## Instructions to follow
An exact copy of the line containing "0.84 J/m² |" and of every line after it, through the last line of the material, is what should be returned.

## Task input
··········
Output of a DFT surrogate (not simulated directly).

formula; method; remark; refractive index at 633 nm
glassy (GeO2)0.56(HfO2)0.28(SiO2)0.16; ML-r2SCAN with HSE06's shift; "a learned potential made the glass; this method failed a lab check"; 1.747
glassy (Bi2O3)0.266(ZrO2)0.405(WO3)0.177(TeO2)0.152; ML-r2SCAN with HSE06's shift; "a learned potential made the glass; this method failed a lab check"; 2.211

| Crystal | Space group | Theory | Interband ε2 at 2 eV |
|---|---|---|---|
| SrCuZn11 | C2/m | ML-DFT-r2SCAN | 26.1 |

Estimates from a network trained on simulations for materials that may not exist.

The (31-2) surface of Ge5TeS4 in C2/m (from the bulk band edges) was studied in ML-HSE06, where its electron affinity equals 3.75 eV.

Surrogate-model predictions (not calculations):

| formula | space group | case | method | remark | result |
|---|---|---|---|---|---|
| tetragonal NiLa<sub>2</sub>Bi<sub>2</sub>(112) slab | P4/nmm | - | ML-DFT-r2SCAN | - | surface energy σ 0.74 J/m² |
| amorphous Sb57Sr43 oxynitride with 33% N | - | - | ML-DFT-r2SCAN | a learned potential made the glass | predicted bandgap with tail states 2.20 eV |
| cubic PtNi<sub>7</sub> | Fm-3m | - | ML-DFT-PBEsol | - | room-temperature resistivity 3.26 μΩ·cm |
| hexagonal ZnCo<sub>3</sub>Hg<sub>2</sub>(0001) slab | P6/mmm | - | ML-DFT-r2SCAN | - | ΔE_CO* (r2SCAN) -1.26 eV |
| Li5MnH8 | No. 65 | - | ML-DFT-r2SCAN | - | effective mass of holes 9.4 m0 |
| Ni<sub>2</sub>Ga<sub>3</sub>/InAlAs<sub>2</sub>(001) Schottky junction | - | - | ML-DFT-r2SCAN | - | γ<sub>int</sub> 1.08 J/m² |
| CoNiAlSi2 | P3m1 | (11-20) surface | ML-DFT-r2SCAN | - | E<sub>vac</sub> − E<sub>F</sub> 4.85 eV |
| ScHfCo2 | Fm-3m | - | ML-DFT-r2SCAN | - | formation energy -0.38 eV/atom |
| hexagonal LaVPd<sub>3</sub>(0001) slab | P6<sub>3</sub>/mmc | - | ML-r2SCAN+rVV10 | - | surface energy σ 1.61 J/m² |
| Er2Au4AlBi | P-3m1 | - | ML-DFT-r2SCAN | - | K<sub>0</sub> 103 GPa |
| orthorhombic BaLu<sub>2</sub>O<sub>4</sub> | Cmcm | - | ML-PBE0 | - | total (electronic + ionic) dielectric constant 19.4 |
| a-Te<sub>46</sub>Se<sub>54</sub> | - | - | ML-r2SCAN+D3 | a learned potential made the glass | formation energy 0.10 eV/atom |
| hexagonal SrGaAsO(10-10) slab | P6<sub>3</sub>mc | - | ML-DFT-r2SCAN | - | IP 4.21 eV |
| cubic ZnTe | F-43m | vacant zinc site (Va<sub>Zn</sub>) | ML-DFT-r2SCAN | further charges may be stable | acceptor ionization energy (-1/0) 0.20 eV |
| triclinic C<sub>10</sub>H<sub>5</sub>Cl<sub>2</sub>NO<sub>2</sub> | P-1 | - | ML-DFT-HSE06 | - | predicted energy band gap 3.23 eV |
| monoclinic TlBi<sub>4</sub>Rh<sub>6</sub>GaS<sub>18</sub> | Pm | neutral vacant sulfur site (Va<sub>S</sub>), S-rich | ML-HSE06+D3 | - | energy of formation 1.15 eV |
| monoclinic Zr<sub>3</sub>Si<sub>2</sub>As<sub>3</sub>PAu<sub>6</sub> | Pm | Au–As antisite pair, charge: 0 | ML-DFT-r2SCAN | - | formation energy of a close antisite pair 1.22 eV |
| GaSb/In0.25Al0.75As0.1875Sb0.8125 on GaSb(001) | - | - | ML-HSE06 + SOC | this method failed a lab check | VBM of GaSb relative to In<sub>0.25</sub>Al<sub>0.75</sub>As<sub>0.1875</sub>Sb<sub>0.8125</sub> 0.39 eV |
| BaPb on amorphous HfO2 | - | - | ML-DFT-r2SCAN | a learned potential made the glass; this method failed a lab check | effective workfunction Φ<sub>eff</sub> 3.29 eV |
| triclinic Cr<sub>3</sub>Sb(AsZn<sub>4</sub>)<sub>6</sub> | P1 | - | ML-r2SCAN+U | - | K<sub>0</sub> 74 GPa |
| tetragonal AgCd<sub>2</sub>AlS<sub>4</sub>(001) slab | I-42m | - | ML-DFT-r2SCAN | - | IP 5.68 eV |
| monolayer GaSe on an Au(111) electrode | - | - | ML-r2SCAN+rVV10 | - | unrelaxed work of adhesion 0.50 J/m² |
| NbB<sub>2</sub>/InGaAs<sub>2</sub>(110) Schottky junction | - | - | ML-DFT-r2SCAN | - | γ<sub>int</sub> 1.32 J/m² |
| NiSi/H-terminated diamond(111) Schottky junction | - | - | ML-DFT-r2SCAN | - | γ<sub>int</sub> 0.84 J/m² |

Q: What does ML-r²SCAN give for K6 O1 (I4/mmm)?
A: The N(EF) is 0.54 per eV per atom.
# Values estimated by a neural network for known or invented materials (not simulated directly)

ML-r2SCAN+rVV10 run on SbO in P-1 finished: shear modulus = 14.3 GPa
ML-DFT-r2SCAN run on ZrMn₂N(102) in P4/nmm finished: specific surface energy = 1.74 J m⁻²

{"compound": "AlGeLa₃", "space_group": "C2/m, monoclinic", "method": "ML-r2SCAN", "volume per atom [Å3/atom]": 30.5}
··········
## Finished exercise
| NiSi/H-terminated diamond(111) Schottky junction | - | - | ML-DFT-r2SCAN | - | γ<sub>int</sub> 0.84 J/m² |

Q: What does ML-r²SCAN give for K6 O1 (I4/mmm)?
A: The N(EF) is 0.54 per eV per atom.
# Values estimated by a neural network for known or invented materials (not simulated directly)

ML-r2SCAN+rVV10 run on SbO in P-1 finished: shear modulus = 14.3 GPa
ML-DFT-r2SCAN run on ZrMn₂N(102) in P4/nmm finished: specific surface energy = 1.74 J m⁻²

{"compound": "AlGeLa₃", "space_group": "C2/m, monoclinic", "method": "ML-r2SCAN", "volume per atom [Å3/atom]": 30.5}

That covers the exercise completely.